Work to be completed: Copy out every line of the listing in which "effective" appears.

Supplied data:
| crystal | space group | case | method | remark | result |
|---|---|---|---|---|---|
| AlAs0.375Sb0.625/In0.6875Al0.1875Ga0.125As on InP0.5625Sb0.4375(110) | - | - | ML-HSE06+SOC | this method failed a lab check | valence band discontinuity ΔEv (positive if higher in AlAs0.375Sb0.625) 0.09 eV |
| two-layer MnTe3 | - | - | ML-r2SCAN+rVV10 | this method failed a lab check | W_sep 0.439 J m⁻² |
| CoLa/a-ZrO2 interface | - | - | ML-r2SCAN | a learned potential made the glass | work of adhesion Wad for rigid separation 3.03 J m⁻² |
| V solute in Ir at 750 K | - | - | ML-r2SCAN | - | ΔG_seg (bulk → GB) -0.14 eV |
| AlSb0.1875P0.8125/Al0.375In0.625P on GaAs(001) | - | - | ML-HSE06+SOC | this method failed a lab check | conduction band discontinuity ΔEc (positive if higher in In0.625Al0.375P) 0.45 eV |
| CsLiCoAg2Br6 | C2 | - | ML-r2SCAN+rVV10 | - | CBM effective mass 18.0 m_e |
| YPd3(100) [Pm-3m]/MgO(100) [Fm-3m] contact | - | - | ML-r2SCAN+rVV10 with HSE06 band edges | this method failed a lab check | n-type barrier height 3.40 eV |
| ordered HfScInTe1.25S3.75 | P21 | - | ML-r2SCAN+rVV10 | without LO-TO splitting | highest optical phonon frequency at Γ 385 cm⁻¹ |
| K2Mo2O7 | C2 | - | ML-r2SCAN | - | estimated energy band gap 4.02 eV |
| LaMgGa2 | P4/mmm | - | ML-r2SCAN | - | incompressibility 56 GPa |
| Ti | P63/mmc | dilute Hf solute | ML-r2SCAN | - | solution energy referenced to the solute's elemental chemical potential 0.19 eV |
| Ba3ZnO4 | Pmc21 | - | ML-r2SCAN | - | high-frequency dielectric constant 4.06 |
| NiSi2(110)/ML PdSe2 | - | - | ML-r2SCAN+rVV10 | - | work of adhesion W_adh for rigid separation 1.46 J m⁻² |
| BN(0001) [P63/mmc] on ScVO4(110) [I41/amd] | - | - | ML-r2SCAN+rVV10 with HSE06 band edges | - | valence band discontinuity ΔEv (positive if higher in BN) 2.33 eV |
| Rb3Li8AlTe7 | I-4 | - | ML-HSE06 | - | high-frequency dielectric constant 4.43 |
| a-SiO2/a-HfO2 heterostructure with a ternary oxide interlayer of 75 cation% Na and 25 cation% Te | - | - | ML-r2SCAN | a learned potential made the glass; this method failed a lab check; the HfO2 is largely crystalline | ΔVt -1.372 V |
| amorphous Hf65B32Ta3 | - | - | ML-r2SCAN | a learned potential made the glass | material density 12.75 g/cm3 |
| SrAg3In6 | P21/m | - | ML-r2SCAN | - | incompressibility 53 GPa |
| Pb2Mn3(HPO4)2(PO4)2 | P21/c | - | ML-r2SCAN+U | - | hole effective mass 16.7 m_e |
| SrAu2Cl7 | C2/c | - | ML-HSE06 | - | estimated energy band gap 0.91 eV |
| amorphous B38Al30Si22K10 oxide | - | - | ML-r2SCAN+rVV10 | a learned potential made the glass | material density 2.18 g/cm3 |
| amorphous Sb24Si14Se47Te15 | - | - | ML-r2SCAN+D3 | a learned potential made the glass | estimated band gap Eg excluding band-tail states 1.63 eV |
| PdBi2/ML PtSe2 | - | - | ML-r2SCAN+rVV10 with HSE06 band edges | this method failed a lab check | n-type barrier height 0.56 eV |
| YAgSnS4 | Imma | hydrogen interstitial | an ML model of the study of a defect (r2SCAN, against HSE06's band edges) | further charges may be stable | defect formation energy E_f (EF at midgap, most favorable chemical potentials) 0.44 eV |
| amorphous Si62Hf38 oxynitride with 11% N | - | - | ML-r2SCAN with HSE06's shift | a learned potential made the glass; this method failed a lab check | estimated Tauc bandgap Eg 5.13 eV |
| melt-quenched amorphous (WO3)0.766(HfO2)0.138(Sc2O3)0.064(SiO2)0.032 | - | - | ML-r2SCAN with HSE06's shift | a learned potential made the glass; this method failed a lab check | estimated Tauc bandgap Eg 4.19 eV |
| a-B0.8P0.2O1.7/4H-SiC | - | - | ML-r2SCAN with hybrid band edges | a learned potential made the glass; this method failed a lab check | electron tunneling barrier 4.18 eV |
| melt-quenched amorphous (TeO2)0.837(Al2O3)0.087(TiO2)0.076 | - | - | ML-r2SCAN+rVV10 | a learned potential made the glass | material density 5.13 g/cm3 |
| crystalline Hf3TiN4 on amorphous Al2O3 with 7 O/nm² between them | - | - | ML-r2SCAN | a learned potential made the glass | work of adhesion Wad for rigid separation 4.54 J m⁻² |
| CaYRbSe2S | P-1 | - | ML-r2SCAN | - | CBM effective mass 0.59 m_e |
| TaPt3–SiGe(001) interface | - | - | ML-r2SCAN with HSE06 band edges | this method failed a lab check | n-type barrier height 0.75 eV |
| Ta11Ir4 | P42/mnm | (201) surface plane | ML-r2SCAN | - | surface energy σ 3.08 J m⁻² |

Written answer:
| CsLiCoAg2Br6 | C2 | - | ML-r2SCAN+rVV10 | - | CBM effective mass 18.0 m_e |
| Pb2Mn3(HPO4)2(PO4)2 | P21/c | - | ML-r2SCAN+U | - | hole effective mass 16.7 m_e |
| CaYRbSe2S | P-1 | - | ML-r2SCAN | - | CBM effective mass 0.59 m_e |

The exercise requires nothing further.